From the first line of the records through the line containing "Answer: formation energy 0.11 eV/atom", retype every line exactly and nothing else.

(Extracted records)
_ _ _ _ _

Q: What does ML-r²SCAN+rVV10 give for a-Ge0.49Hf0.2Nb0.19Zr0.12Ox (remark: a learned potential made the glass)?
A: The formation energy is -2.55 eV/atom.

Task: estimate the ML-r²SCAN+rVV10 result for a-Al-Ti-O-N (cation ratio Al:Ti = 69:31, N/(N+O) = 0.34) (remark: a learned potential made the glass).
Answer: formation energy -2.58 eV/atom

Task: estimate the ML-r2SCAN meta-GGA result for amorphous Fe–Mg–Co alloy (68 at.% Fe, 22 at.% Mg and 10 at.% Co) (remark: a learned potential made the glass).
Answer: formation energy 0.11 eV/atom

Q: What does ML-r²SCAN+rVV10 give for a-Al0.62Ba0.29Ta0.09Ox (remark: a learned potential made the glass)?
A: The formation energy is -3.25 eV/atom.

Task: estimate the ML-r²SCAN+rVV10 result for a-Ag–Te–Se (14 at.% Ag, 31 at.% Te and 55 at.% Se) (remark: a learned potential made the glass).
Answer: formation energy 0.06 eV/atom

Q: What does ML-r²SCAN+rVV10 give for amorphous Se36Hf29Sr35 (remark: a learned potential made the glass)?
A: The formation energy is -1.09 eV/atom.

Q: What does ML-r2SCAN meta-GGA give for amorphous Ti–Ta alloy (93 at.% Ti and 7 at.% Ta) (remark: a learned potential made the glass)?
A: The formation energy is 0.13 eV/atom.

Q: What does ML-r2SCAN meta-GGA give for amorphous Ga–Fe–Hf–B alloy (80 at.% Ga, 9 at.% Fe, 5 at.% Hf and 6 at.% B) (remark: a learned potential made the glass)?
A: The formation energy is 0.08 eV/atom.

Task: estimate the ML-r²SCAN+rVV10 result for amorphous zinc gallium indium oxide (Zn0.73Ga0.15In0.12O1.135) (remark: a learned potential made the glass).
Answer: formation energy -1.65 eV/atom

Task: estimate the ML-r²SCAN+rVV10 result for a-Ge–Se–S (23 at.% Ge, 50 at.% Se and 27 at.% S) (remark: a learned potential made the glass).
Answer: formation energy -0.14 eV/atom

Q: What does ML-r2SCAN meta-GGA give for a-Fe–Al–B (24 at.% Fe, 21 at.% Al and 55 at.% B) (remark: a learned potential made the glass)?
A: The formation energy is -0.02 eV/atom.

Task: estimate the ML-r²SCAN+rVV10 result for a-Sn–As–S (12 at.% Sn, 31 at.% As and 57 at.% S) (remark: a learned potential made the glass).
Answer: formation energy -0.13 eV/atom

Task: estimate the ML-r2SCAN meta-GGA result for amorphous Ni92W5Zr3 (remark: a learned potential made the glass).
Answer: formation energy 0.08 eV/atom

Task: estimate the ML-r²SCAN+rVV10 result for a-Ga-Sc-Si-O-N (cation ratio Ga:Sc:Si = 59:21:20, N/(N+O) = 0.17) (remark: a learned potential made the glass).
Answer: formation energy -2.30 eV/atom

Task: estimate the ML-r²SCAN+rVV10 result for a-Ca–C–N–H (41 at.% Ca, 27 at.% C, 22 at.% N and 10 at.% H, ρ = 3.148 g/cm³) (remark: a learned potential made the glass).
Answer: formation energy -0.36 eV/atom

Task: estimate the ML-r²SCAN+rVV10 result for amorphous Al86Ni5In5Zn4 oxide (remark: a learned potential made the glass).
Answer: formation energy -3.04 eV/atom

Task: estimate the ML-r2SCAN meta-GGA result for amorphous Fe–Hf–Si–B alloy (75 at.% Fe, 13 at.% Hf, 5 at.% Si and 7 at.% B) (remark: a learned potential made the glass).
Answer: formation energy 0.00 eV/atom

Q: What does ML-r²SCAN+rVV10 give for amorphous Al82H12N6 at 2.137 g/cm³ (remark: a learned potential made the glass)?
A: The formation energy is -0.02 eV/atom.

Q: What does ML-r²SCAN+rVV10 give for amorphous In76Sn24 oxide (remark: a learned potential made the glass)?
A: The formation energy is -1.77 eV/atom.

Q: What does ML-r²SCAN+rVV10 give for a-Hf-Al-Zr-O-N (cation ratio Hf:Al:Zr = 49:29:22, N/(N+O) = 0.3) (remark: a learned potential made the glass)?
A: The formation energy is -2.94 eV/atom.

Q: What does ML-r²SCAN+rVV10 give for a-In–Si–Te (21 at.% In, 20 at.% Si and 59 at.% Te) (remark: a learned potential made the glass)?
A: The formation energy is -0.13 eV/atom.

Task: estimate the ML-r²SCAN+rVV10 result for a-Zr–H (57 at.% Zr and 43 at.% H, ρ = 2.630 g/cm³) (remark: a learned potential made the glass).
Answer: formation energy -0.24 eV/atom

Task: estimate the ML-r²SCAN+rVV10 result for a-Si0.71Sc0.29Ox (remark: a learned potential made the glass).
Answer: formation energy -3.16 eV/atom

Task: estimate the ML-r²SCAN+rVV10 result for a-Si–P–Se (23 at.% Si, 6 at.% P and 71 at.% Se) (remark: a learned potential made the glass).
Answer: formation energy -0.26 eV/atom

Q: What does ML-r²SCAN+rVV10 give for amorphous indium aluminum gallium oxide (Al/(In+Al+Ga) = 0.17, Ga/(In+Al+Ga) = 0.12) (remark: a learned potential made the glass)?
A: The formation energy is -2.05 eV/atom.

Task: estimate the ML-r2SCAN meta-GGA result for a-Ti–Mo–N (35 at.% Ti, 30 at.% Mo and 35 at.% N) (remark: a learned potential made the glass).
Answer: formation energy -0.84 eV/atom

Task: estimate the ML-r²SCAN+rVV10 result for amorphous gallium tin indium oxide (Ga0.53Sn0.38In0.09O1.69) (remark: a learned potential made the glass).
Answer: formation energy -1.87 eV/atom

Task: estimate the ML-r²SCAN+rVV10 result for a-Ge–As–Te (32 at.% Ge, 8 at.% As and 60 at.% Te) (remark: a learned potential made the glass).
Answer: formation energy 0.07 eV/atom

Task: estimate the ML-r²SCAN+rVV10 result for amorphous B59Si32O9 at 2.878 g/cm³ (remark: a learned potential made the glass).
Answer: formation energy 0.01 eV/atom

Task: estimate the ML-r²SCAN+rVV10 result for amorphous gallium indium boron oxide (In/(Ga+In+B) = 0.36, B/(Ga+In+B) = 0.17) (remark: a learned potential made the glass).
Answer: formation energy -2.01 eV/atom

Task: estimate the ML-r²SCAN+rVV10 result for amorphous Zn45Ge24Te17As14 oxide (remark: a learned potential made the glass).
Answer: formation energy -1.60 eV/atom

Q: What does ML-r2SCAN meta-GGA give for amorphous W–Ir alloy (54 at.% W and 46 at.% Ir) (remark: a learned potential made the glass)?
A: The formation energy is 0.07 eV/atom.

{"formula": "Ag (111)/TbMg (111) junction", "xc": "ML-r2SCAN+rVV10", "remark": "this method failed a lab check", "work of separation W_sep [J/m^2]": 2.24}
{"formula": "Sr0.5Ca0.5SnO3/BaTiO3 heterojunction (substrate: SrTiO3(001))", "xc": "an ML model of a dielectric-dependent hybrid+SOC", "remark": "this method failed a lab check", "conduction band step from Sr0.5Ca0.5SnO3 to BaTiO3 [eV]": -0.69}
{"formula": "orthorhombic Mn2IrO6", "sg": "Pmma, No. 51", "xc": "ML-r2SCAN", "estimated band gap [eV]": 0.00}
{"formula": "orthorhombic Zn3BeO4", "sg": "Pmn21, No. 31", "case": "substitutional carbon on the oxygen site (C(O))", "xc": "ML-r2SCAN with HSE06 band edges", "remark": "further charges may be stable", "(1+/0) defect level above the top of the valence band [eV]": 1.68}
{"formula": "orthorhombic Mn3ZnB4", "sg": "Pmmm, No. 47", "case": "(112)-oriented surface", "xc": "ML-r2SCAN", "E_ads(H) from r2SCAN [eV]": -0.57}
{"formula": "orthorhombic Rb2Sn3S4", "sg": "Fmmm, No. 69", "case": "(001)-oriented surface", "xc": "ML-r2SCAN+rVV10", "ionization energy [eV]": 4.03}
{"formula": "monoclinic ScGa2AlO6", "sg": "C2/c, No. 15", "xc": "ML-r2SCAN", "shear modulus [GPa]": 86}
{"formula": "cubic Zr4Bi3", "sg": "I-43d, No. 220", "case": "(110)-oriented surface", "xc": "ML-r2SCAN+rVV10", "work function Φ [eV]": 3.71}
{"formula": "MnTa gate on a-HfSiO4", "xc": "ML-r2SCAN", "remark": "a learned potential made the glass; this method failed a lab check", "effective work function of the metal on the dielectric [eV]": 4.19}
{"formula": "rhombohedral Sc5Mo2", "sg": "R-3m, No. 166", "case": "(0001)-oriented surface", "xc": "ML-r2SCAN", "surface energy [J/m^2]": 1.21}
{"formula": "rhombohedral AgIn(SeO4)2", "sg": "R-3, No. 148", "case": "(3-2-12)-oriented surface", "xc": "ML-r2SCAN", "surface energy [J/m^2]": 0.37}
{"formula": "RuOs3Si4", "sg": "Im-3m", "xc": "ML-r2SCAN, quasi-harmonic to first order", "r²SCAN orientation-averaged coefficient of linear thermal expansion at 300 K [10⁻⁶/K]": 7.3}
{"formula": "trigonal In2SbSeS", "sg": "P-3m1, No. 164", "xc": "ML-r2SCAN", "shear modulus [GPa]": 12.0}
{"formula": "SmSnGa4", "sg": "Cmcm", "xc": "ML-r2SCAN", "shear modulus [GPa]": 25.6}
{"formula": "orthorhombic ordered Hg0.25Zn0.75Te", "sg": "Pmn21, No. 31", "case": "substitutional sodium on the zinc site (Na(Zn))", "xc": "ML-HSE06", "remark": "further charges may be stable", "(0/1−) defect level above the top of the valence band [eV]": 0.03}
{"formula": "orthorhombic Rb2NaAlBi2", "sg": "Ibam, No. 72", "case": "(211)-oriented surface", "xc": "ML-r2SCAN", "surface energy [J/m^2]": 0.29}
{"formula": "LaGa0.25Y0.75O3/LaAl0.25Sc0.75O3 heterojunction (substrate: LaScO3(001))", "xc": "an ML model of a dielectric-dependent hybrid+SOC", "remark": "this method failed a lab check", "valence band step from LaAl0.25Sc0.75O3 to LaGa0.25Y0.75O3 [eV]": -0.05}
{"formula": "glassy Si0.87Y0.13O1.94", "xc": "ML-r2SCAN", "remark": "a learned potential made the glass", "formation energy per atom [eV/atom]": -3.01}
{"formula": "orthorhombic K7Y7GeP14O51", "sg": "Pccm, No. 49", "case": "substitutional zirconium on the yttrium site (Zr(Y))", "xc": "ML-HSE06", "remark": "further charges may be stable", "(1+/0) defect level above the top of the valence band [eV]": 5.10}
{"formula": "orthorhombic PdGa2O5", "sg": "Pnnm, No. 58", "xc": "ML-r2SCAN", "bulk modulus K [GPa]": 137}
{"formula": "monoclinic Mn4AlSnGe", "sg": "C2/m, No. 12", "xc": "ML-PBEsol", "bulk resistivity at room temperature [μΩ cm]": 104}
{"formula": "trigonal Zn4V2O9", "sg": "P-3c1, No. 165", "xc": "ML-r2SCAN", "high-frequency dielectric constant": 6.18}
{"formula": "cubic PdAu3", "sg": "Pm-3m, No. 221", "xc": "ML-r2SCAN", "bulk resistivity at room temperature [μΩ cm]": 3.76}
{"formula": "glassy Ge0.59N0.41 (ρ = 2.615 g/cm³)", "xc": "ML-r2SCAN", "remark": "a learned potential made the glass", "static relative permittivity": 17.0}
{"formula": "triclinic C11H12N4O3S", "sg": "P-1, No. 2", "case": "native nitrogen interstitial (N(i))", "xc": "ML-DD-RSH-CAM", "remark": "further charges may be stable", "(1+/0) defect level above the top of the valence band [eV]": 1.67}
{"formula": "orthorhombic SrVO2(SeO3)F", "sg": "Pbca, No. 61", "case": "substitutional tungsten on the vanadium site (W(V)), in the growth that favours it most", "xc": "ML-r2SCAN with HSE06 band edges", "remark": "further charges may be stable", "E_form (E_F at midgap) [eV]": 0.26}
{"formula": "A15 tungsten", "case": "isolated Si solute atom", "xc": "ML-r2SCAN", "impurity solution energy relative to its pure element [eV]": 0.19}
{"formula": "orthorhombic Ca12Nb5Bi2", "sg": "Pmmn, No. 59", "xc": "ML-r2SCAN", "formation energy per atom [eV/atom]": -0.12}
{"formula": "triclinic Bi2P2O5S", "sg": "P-1, No. 2", "xc": "ML-r2SCAN+D4", "remark": "without LO-TO splitting", "highest phonon wavenumber at q = 0 (without LO–TO splitting) [cm-1]": 1026}
{"formula": "monoclinic C5H12ClInO", "sg": "P21/c, No. 14", "xc": "ML-r2SCAN+rVV10", "estimated band gap [eV]": 4.67}
{"formula": "monoclinic K2U3NbO12", "sg": "C2/m, No. 12", "xc": "ML-r2SCAN+U", "estimated band gap [eV]": 1.65}
{"formula": "monoclinic RbHoW2O8", "sg": "C2/c, No. 15", "case": "at 300 K", "xc": "ML-r2SCAN", "lattice thermal conductivity without isotope scattering [W/m·K]": 2.84}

_ _ _ _ _

Task answer:
Q: What does ML-r²SCAN+rVV10 give for a-Ge0.49Hf0.2Nb0.19Zr0.12Ox (remark: a learned potential made the glass)?
A: The formation energy is -2.55 eV/atom.

Task: estimate the ML-r²SCAN+rVV10 result for a-Al-Ti-O-N (cation ratio Al:Ti = 69:31, N/(N+O) = 0.34) (remark: a learned potential made the glass).
Answer: formation energy -2.58 eV/atom

Task: estimate the ML-r2SCAN meta-GGA result for amorphous Fe–Mg–Co alloy (68 at.% Fe, 22 at.% Mg and 10 at.% Co) (remark: a learned potential made the glass).
Answer: formation energy 0.11 eV/atom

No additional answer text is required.